# What you should do
Exactly and in full, give the records again.

# Supplied entries
____

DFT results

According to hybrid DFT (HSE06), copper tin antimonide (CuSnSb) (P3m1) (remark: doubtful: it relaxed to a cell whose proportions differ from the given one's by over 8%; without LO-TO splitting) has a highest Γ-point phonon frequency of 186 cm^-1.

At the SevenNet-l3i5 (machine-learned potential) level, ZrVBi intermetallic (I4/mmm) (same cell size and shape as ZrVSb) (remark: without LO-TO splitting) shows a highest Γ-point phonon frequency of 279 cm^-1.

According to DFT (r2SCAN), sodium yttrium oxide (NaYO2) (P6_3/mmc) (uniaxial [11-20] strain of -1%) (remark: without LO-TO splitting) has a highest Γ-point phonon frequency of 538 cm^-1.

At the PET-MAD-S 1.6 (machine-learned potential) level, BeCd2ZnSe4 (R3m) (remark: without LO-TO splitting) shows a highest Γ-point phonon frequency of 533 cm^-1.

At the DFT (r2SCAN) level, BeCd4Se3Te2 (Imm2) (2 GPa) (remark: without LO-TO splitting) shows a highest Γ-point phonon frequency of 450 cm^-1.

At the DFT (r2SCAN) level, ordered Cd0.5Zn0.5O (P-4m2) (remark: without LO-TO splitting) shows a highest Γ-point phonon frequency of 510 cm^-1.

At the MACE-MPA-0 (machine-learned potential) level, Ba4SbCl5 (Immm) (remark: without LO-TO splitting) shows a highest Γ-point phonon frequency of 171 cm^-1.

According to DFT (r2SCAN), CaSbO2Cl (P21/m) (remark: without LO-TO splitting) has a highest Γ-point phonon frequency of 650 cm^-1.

____

# Written answer
DFT results

According to hybrid DFT (HSE06), copper tin antimonide (CuSnSb) (P3m1) (remark: doubtful: it relaxed to a cell whose proportions differ from the given one's by over 8%; without LO-TO splitting) has a highest Γ-point phonon frequency of 186 cm^-1.

At the SevenNet-l3i5 (machine-learned potential) level, ZrVBi intermetallic (I4/mmm) (same cell size and shape as ZrVSb) (remark: without LO-TO splitting) shows a highest Γ-point phonon frequency of 279 cm^-1.

According to DFT (r2SCAN), sodium yttrium oxide (NaYO2) (P6_3/mmc) (uniaxial [11-20] strain of -1%) (remark: without LO-TO splitting) has a highest Γ-point phonon frequency of 538 cm^-1.

At the PET-MAD-S 1.6 (machine-learned potential) level, BeCd2ZnSe4 (R3m) (remark: without LO-TO splitting) shows a highest Γ-point phonon frequency of 533 cm^-1.

At the DFT (r2SCAN) level, BeCd4Se3Te2 (Imm2) (2 GPa) (remark: without LO-TO splitting) shows a highest Γ-point phonon frequency of 450 cm^-1.

At the DFT (r2SCAN) level, ordered Cd0.5Zn0.5O (P-4m2) (remark: without LO-TO splitting) shows a highest Γ-point phonon frequency of 510 cm^-1.

At the MACE-MPA-0 (machine-learned potential) level, Ba4SbCl5 (Immm) (remark: without LO-TO splitting) shows a highest Γ-point phonon frequency of 171 cm^-1.

According to DFT (r2SCAN), CaSbO2Cl (P21/m) (remark: without LO-TO splitting) has a highest Γ-point phonon frequency of 650 cm^-1.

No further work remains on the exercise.